(Try it) Set down the lines of the data exactly, starting at the first and stopping after the line containing "HfPdSi (space group".

(Information)
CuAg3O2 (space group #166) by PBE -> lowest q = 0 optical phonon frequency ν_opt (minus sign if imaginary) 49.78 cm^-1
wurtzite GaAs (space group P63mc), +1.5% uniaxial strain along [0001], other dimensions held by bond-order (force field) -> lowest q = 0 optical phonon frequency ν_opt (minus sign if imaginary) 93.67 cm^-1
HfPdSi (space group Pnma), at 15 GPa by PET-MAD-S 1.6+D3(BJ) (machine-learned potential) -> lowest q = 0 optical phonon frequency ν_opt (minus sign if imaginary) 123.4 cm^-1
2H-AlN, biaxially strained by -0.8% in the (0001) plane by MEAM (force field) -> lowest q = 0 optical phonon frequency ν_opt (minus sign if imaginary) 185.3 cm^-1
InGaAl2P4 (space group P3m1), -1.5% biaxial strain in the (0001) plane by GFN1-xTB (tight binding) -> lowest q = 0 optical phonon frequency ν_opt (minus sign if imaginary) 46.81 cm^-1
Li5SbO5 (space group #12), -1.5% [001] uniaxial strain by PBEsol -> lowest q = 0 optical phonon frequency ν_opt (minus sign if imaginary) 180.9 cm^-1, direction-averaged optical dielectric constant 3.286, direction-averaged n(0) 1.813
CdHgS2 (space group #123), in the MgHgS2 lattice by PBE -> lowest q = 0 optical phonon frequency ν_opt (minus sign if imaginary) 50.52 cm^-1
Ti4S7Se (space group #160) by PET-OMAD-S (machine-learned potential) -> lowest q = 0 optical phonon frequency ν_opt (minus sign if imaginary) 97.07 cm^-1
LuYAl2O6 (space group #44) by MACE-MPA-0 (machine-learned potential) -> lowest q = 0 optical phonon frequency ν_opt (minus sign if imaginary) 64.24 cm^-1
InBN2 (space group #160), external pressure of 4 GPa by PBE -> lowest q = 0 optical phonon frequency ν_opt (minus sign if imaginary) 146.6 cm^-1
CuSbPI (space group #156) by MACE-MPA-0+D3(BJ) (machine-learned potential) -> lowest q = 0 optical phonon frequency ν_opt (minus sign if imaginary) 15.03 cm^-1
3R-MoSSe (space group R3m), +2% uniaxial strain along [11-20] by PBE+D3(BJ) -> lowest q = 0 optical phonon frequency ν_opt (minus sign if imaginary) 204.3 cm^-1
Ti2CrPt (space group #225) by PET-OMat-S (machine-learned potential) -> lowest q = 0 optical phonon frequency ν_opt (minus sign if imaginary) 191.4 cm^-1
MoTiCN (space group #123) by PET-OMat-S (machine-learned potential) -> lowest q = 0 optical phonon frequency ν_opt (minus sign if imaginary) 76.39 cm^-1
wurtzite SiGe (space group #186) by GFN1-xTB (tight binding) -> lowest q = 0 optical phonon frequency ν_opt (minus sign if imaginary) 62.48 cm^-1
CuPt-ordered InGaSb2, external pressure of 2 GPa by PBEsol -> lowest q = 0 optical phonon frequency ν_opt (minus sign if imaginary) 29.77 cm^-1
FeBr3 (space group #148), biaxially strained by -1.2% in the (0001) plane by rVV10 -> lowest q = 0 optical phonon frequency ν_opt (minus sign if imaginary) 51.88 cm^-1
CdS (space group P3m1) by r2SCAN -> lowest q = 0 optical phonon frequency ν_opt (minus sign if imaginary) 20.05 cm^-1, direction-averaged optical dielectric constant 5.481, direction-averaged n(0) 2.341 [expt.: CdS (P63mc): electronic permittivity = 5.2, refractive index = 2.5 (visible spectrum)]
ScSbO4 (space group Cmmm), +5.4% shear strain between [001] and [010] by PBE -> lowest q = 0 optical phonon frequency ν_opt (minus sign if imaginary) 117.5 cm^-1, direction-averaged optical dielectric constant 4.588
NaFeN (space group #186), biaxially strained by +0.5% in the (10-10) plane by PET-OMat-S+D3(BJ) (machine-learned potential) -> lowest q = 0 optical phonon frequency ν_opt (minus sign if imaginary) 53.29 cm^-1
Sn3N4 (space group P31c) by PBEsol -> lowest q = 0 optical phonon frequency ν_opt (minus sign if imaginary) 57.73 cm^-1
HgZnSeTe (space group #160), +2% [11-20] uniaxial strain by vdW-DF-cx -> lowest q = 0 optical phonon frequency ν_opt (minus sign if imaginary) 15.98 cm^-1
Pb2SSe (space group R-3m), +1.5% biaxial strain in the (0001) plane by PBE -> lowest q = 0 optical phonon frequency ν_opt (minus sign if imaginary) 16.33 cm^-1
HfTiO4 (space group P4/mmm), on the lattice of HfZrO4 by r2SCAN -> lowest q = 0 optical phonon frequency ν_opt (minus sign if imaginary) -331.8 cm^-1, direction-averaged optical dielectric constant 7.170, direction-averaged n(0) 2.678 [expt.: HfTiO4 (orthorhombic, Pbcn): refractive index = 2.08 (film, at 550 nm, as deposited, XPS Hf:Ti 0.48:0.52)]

(Expected answer)
CuAg3O2 (space group #166) by PBE -> lowest q = 0 optical phonon frequency ν_opt (minus sign if imaginary) 49.78 cm^-1
wurtzite GaAs (space group P63mc), +1.5% uniaxial strain along [0001], other dimensions held by bond-order (force field) -> lowest q = 0 optical phonon frequency ν_opt (minus sign if imaginary) 93.67 cm^-1
HfPdSi (space group Pnma), at 15 GPa by PET-MAD-S 1.6+D3(BJ) (machine-learned potential) -> lowest q = 0 optical phonon frequency ν_opt (minus sign if imaginary) 123.4 cm^-1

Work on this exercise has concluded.